■ **What to do**:
For the listing below, output exactly the lines from the line with "Ru -2.74 -4.747 -4.37" up to and including the line with "Ru -8.094 -0.069 -4.271", and no other lines.

■ **Data for this task**:
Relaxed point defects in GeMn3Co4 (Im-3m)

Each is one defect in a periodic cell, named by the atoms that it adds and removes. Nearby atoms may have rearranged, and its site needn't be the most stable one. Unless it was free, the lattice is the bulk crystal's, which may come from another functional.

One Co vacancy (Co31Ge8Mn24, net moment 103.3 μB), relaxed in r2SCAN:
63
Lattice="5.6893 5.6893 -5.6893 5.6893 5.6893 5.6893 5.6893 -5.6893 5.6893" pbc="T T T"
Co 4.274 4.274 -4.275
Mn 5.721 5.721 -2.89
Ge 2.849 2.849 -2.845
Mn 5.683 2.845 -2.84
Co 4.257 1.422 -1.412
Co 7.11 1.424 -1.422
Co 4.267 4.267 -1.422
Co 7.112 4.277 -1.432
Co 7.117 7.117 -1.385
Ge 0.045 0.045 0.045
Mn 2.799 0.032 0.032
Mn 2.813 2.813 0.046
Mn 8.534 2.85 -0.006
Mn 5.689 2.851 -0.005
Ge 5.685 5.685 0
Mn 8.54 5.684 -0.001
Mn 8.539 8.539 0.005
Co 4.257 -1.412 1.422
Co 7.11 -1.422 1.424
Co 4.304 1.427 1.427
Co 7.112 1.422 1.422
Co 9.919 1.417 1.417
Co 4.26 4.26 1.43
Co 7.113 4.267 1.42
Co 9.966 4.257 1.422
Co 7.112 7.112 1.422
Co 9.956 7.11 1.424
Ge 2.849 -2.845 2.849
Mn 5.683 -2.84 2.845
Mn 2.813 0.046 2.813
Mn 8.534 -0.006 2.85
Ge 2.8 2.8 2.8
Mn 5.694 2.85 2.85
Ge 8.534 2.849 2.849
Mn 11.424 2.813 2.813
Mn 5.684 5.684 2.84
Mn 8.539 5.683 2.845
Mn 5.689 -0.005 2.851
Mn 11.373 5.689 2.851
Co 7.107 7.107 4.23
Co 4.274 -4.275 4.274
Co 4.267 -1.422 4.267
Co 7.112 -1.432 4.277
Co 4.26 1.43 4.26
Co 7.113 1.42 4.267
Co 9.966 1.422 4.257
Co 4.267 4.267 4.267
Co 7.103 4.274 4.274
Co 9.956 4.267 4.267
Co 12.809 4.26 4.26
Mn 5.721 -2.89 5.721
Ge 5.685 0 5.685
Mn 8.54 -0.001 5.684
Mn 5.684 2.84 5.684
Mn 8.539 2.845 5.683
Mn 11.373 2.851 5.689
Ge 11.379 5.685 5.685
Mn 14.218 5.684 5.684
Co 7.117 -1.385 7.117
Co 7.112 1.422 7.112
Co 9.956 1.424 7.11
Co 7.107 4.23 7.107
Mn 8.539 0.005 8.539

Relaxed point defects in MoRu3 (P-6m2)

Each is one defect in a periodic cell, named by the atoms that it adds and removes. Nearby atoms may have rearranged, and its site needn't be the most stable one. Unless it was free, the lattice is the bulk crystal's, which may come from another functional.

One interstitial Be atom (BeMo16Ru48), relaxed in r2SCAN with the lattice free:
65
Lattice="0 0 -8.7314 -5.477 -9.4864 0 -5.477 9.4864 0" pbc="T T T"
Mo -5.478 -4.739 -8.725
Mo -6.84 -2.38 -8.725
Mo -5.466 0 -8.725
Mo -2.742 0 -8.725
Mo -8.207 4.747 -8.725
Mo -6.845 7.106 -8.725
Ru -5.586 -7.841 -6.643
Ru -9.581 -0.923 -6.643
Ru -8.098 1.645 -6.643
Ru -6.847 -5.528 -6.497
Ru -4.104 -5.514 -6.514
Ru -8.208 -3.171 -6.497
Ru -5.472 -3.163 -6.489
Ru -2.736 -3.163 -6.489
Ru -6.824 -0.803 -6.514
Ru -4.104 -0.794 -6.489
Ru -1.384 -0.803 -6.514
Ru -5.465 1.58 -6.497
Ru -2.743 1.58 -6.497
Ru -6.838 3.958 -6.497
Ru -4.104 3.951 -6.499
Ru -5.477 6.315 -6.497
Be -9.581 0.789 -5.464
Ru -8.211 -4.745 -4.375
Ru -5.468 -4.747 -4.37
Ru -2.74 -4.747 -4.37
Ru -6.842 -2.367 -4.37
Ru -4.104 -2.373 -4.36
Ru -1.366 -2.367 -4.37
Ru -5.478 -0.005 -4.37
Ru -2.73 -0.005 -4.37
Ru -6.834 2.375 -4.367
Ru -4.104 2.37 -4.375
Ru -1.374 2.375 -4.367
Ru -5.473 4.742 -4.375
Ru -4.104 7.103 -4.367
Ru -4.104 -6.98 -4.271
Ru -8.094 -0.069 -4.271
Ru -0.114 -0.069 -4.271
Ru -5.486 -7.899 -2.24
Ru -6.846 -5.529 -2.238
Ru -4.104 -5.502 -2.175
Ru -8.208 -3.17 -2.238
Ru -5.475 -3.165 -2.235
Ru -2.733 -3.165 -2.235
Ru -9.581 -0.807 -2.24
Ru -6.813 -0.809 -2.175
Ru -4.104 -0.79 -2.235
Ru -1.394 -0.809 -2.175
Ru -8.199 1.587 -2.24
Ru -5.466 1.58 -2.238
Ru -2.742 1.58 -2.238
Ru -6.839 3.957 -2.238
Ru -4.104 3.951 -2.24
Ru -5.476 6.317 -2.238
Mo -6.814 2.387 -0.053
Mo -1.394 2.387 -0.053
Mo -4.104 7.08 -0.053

■ **Response for this exercise**:
Ru -2.74 -4.747 -4.37
Ru -6.842 -2.367 -4.37
Ru -4.104 -2.373 -4.36
Ru -1.366 -2.367 -4.37
Ru -5.478 -0.005 -4.37
Ru -2.73 -0.005 -4.37
Ru -6.834 2.375 -4.367
Ru -4.104 2.37 -4.375
Ru -1.374 2.375 -4.367
Ru -5.473 4.742 -4.375
Ru -4.104 7.103 -4.367
Ru -4.104 -6.98 -4.271
Ru -8.094 -0.069 -4.271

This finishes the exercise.